**ACTION ITEM:**
Set down exactly, from the records below, the line with "AlZr₃C₂ in P6₃/mmc, with" through the line with "Nb₂TaC₃ in P-6m2, with", and nothing else.

**RECORDS FOR THIS TASK:**
++++++++
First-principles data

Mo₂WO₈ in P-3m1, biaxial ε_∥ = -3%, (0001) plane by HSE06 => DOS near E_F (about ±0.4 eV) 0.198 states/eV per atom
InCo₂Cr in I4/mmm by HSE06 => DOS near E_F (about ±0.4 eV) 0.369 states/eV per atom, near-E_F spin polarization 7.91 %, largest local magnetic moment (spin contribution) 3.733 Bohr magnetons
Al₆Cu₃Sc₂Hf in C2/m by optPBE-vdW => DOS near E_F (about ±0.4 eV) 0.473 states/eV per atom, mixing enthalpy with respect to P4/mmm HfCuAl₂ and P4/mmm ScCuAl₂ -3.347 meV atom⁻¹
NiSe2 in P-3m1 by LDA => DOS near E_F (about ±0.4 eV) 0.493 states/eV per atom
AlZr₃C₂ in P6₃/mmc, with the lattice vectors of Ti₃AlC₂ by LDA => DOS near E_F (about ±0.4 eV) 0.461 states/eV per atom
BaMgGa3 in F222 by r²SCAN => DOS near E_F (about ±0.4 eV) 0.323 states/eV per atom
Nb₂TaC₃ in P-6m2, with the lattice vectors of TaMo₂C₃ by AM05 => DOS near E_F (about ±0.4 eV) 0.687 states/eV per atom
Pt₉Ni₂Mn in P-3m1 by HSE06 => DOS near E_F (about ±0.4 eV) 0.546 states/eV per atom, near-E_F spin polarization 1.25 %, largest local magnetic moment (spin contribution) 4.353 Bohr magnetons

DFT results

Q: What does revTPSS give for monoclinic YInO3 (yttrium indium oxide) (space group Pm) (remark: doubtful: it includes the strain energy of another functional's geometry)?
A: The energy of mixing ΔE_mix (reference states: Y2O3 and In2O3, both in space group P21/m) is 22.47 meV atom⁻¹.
++++++++
**TASK SOLUTION:**
AlZr₃C₂ in P6₃/mmc, with the lattice vectors of Ti₃AlC₂ by LDA => DOS near E_F (about ±0.4 eV) 0.461 states/eV per atom
BaMgGa3 in F222 by r²SCAN => DOS near E_F (about ±0.4 eV) 0.323 states/eV per atom
Nb₂TaC₃ in P-6m2, with the lattice vectors of TaMo₂C₃ by AM05 => DOS near E_F (about ±0.4 eV) 0.687 states/eV per atom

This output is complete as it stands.